▶ _TASK REQUIREMENTS_
Each line of the listing below containing the word "stoichiometry" should be returned.

▶ _ENTRIES SUPPLIED_
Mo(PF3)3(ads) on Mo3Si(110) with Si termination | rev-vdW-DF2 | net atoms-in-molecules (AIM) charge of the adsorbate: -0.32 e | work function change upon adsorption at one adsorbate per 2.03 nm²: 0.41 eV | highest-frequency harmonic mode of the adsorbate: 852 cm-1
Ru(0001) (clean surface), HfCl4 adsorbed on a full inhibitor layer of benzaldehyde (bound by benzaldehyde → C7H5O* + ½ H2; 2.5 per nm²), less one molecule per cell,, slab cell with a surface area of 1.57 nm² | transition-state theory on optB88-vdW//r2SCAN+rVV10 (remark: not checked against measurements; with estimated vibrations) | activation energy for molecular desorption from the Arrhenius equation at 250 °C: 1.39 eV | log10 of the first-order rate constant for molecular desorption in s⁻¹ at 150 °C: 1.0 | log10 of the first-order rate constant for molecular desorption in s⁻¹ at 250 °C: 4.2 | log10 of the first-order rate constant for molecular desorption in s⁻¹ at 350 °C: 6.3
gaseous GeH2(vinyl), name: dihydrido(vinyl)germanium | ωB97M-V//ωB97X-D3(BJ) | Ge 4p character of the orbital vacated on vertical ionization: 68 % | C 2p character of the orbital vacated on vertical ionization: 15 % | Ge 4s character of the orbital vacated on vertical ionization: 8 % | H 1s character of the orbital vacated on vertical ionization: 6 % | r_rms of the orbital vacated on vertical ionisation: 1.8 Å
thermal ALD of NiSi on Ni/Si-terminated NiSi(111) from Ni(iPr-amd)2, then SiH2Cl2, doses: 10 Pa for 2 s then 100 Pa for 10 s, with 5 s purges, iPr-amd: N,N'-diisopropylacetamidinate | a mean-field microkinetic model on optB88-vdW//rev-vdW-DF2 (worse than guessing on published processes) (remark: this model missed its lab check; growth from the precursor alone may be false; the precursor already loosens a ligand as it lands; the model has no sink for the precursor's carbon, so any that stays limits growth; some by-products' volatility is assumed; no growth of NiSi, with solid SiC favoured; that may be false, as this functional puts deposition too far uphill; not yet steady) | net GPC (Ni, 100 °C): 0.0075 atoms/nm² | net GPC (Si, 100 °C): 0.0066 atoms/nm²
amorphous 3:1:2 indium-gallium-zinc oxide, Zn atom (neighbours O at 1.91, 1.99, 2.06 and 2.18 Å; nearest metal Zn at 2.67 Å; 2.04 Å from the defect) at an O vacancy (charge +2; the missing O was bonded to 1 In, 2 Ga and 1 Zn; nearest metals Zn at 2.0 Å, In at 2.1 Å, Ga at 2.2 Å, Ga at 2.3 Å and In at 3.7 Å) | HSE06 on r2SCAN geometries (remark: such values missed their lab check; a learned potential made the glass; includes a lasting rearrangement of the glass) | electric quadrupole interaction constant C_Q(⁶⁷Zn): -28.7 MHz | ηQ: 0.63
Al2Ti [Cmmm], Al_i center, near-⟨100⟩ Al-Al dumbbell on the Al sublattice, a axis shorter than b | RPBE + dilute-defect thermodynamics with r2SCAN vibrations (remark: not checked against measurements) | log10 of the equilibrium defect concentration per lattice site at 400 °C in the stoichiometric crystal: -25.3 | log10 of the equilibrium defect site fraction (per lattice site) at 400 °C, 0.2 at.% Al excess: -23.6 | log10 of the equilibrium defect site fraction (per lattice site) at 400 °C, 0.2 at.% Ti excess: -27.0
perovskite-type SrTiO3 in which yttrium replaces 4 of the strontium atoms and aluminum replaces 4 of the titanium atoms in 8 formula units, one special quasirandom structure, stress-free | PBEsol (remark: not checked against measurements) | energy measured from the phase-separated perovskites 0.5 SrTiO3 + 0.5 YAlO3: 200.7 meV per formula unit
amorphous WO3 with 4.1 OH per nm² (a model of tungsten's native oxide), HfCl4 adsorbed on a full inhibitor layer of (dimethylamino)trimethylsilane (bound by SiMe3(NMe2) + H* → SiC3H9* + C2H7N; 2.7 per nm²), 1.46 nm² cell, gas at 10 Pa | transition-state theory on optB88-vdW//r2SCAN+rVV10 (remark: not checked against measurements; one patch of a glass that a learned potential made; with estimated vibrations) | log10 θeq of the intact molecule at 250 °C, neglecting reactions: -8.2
---
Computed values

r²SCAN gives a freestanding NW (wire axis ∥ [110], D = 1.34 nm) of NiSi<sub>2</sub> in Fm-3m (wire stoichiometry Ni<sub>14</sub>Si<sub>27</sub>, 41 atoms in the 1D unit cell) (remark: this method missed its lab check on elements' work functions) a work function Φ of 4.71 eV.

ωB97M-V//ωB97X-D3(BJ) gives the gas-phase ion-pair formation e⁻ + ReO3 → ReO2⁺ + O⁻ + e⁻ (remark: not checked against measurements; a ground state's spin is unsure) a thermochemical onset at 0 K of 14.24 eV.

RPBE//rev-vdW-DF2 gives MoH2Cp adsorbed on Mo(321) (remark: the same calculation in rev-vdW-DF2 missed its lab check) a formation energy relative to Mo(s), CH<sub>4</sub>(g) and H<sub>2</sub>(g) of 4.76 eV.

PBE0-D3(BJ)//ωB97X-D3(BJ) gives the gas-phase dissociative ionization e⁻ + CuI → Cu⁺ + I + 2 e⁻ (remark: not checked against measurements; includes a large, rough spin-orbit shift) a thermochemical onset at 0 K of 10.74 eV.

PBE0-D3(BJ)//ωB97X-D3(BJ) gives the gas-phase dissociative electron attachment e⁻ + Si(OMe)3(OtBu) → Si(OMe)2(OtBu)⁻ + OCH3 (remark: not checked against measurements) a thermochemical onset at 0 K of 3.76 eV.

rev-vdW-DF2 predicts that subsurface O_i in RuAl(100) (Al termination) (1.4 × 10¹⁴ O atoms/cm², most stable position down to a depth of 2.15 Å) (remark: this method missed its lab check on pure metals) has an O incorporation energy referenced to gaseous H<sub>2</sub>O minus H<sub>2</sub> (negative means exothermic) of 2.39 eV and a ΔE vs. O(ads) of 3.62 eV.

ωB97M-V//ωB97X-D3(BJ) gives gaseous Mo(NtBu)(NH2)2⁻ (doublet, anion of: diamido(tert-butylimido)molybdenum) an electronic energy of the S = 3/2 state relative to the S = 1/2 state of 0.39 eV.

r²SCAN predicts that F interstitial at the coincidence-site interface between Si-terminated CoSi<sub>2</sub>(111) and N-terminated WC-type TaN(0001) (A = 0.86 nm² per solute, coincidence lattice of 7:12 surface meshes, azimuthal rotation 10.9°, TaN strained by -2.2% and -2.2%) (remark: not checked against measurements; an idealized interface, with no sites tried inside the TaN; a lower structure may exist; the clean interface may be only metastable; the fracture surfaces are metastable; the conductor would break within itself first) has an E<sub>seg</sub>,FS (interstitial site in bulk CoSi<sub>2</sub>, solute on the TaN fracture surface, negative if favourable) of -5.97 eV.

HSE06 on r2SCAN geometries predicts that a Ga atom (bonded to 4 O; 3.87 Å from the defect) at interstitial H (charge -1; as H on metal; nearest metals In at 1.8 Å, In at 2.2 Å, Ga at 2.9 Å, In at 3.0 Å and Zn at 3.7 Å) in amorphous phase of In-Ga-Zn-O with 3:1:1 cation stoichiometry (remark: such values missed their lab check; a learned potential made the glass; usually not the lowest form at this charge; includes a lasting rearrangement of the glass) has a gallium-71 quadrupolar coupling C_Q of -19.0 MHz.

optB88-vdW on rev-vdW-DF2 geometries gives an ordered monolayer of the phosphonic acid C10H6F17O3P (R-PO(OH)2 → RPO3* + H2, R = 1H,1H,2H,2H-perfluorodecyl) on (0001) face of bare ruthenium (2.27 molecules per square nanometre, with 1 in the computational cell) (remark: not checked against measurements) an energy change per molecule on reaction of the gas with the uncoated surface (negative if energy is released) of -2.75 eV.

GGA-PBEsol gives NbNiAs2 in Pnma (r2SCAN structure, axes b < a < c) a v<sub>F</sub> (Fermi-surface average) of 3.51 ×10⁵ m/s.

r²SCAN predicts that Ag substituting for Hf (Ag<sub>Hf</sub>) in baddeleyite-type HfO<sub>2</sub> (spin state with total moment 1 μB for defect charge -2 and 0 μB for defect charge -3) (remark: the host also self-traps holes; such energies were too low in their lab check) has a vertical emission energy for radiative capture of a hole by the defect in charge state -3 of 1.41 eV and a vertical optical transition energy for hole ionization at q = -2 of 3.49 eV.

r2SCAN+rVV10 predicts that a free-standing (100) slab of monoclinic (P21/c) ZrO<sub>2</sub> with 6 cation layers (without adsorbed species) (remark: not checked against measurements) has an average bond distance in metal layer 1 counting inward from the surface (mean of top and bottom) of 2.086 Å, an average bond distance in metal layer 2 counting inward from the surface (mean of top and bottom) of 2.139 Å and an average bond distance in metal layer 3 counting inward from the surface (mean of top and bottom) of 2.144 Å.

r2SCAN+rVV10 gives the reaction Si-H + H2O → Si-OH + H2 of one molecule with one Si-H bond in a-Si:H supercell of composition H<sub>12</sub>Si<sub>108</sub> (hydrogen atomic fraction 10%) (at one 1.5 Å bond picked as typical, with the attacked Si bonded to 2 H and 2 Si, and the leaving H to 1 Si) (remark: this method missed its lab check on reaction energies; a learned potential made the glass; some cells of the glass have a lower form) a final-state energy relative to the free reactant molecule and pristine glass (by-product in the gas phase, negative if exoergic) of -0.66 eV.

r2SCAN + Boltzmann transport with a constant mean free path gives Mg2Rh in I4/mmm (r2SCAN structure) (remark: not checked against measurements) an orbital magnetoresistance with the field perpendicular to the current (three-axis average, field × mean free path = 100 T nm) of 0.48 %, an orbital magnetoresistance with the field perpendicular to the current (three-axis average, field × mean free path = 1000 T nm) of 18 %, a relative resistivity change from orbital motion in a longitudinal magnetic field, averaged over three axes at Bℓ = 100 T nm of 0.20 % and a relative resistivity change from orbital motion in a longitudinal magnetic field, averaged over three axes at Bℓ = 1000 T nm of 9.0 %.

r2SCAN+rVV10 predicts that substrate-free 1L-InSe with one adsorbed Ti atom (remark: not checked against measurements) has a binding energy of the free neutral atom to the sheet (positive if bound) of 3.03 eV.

▶ _EXERCISE SOLUTION_
r²SCAN gives a freestanding NW (wire axis ∥ [110], D = 1.34 nm) of NiSi<sub>2</sub> in Fm-3m (wire stoichiometry Ni<sub>14</sub>Si<sub>27</sub>, 41 atoms in the 1D unit cell) (remark: this method missed its lab check on elements' work functions) a work function Φ of 4.71 eV.
HSE06 on r2SCAN geometries predicts that a Ga atom (bonded to 4 O; 3.87 Å from the defect) at interstitial H (charge -1; as H on metal; nearest metals In at 1.8 Å, In at 2.2 Å, Ga at 2.9 Å, In at 3.0 Å and Zn at 3.7 Å) in amorphous phase of In-Ga-Zn-O with 3:1:1 cation stoichiometry (remark: such values missed their lab check; a learned potential made the glass; usually not the lowest form at this charge; includes a lasting rearrangement of the glass) has a gallium-71 quadrupolar coupling C_Q of -19.0 MHz.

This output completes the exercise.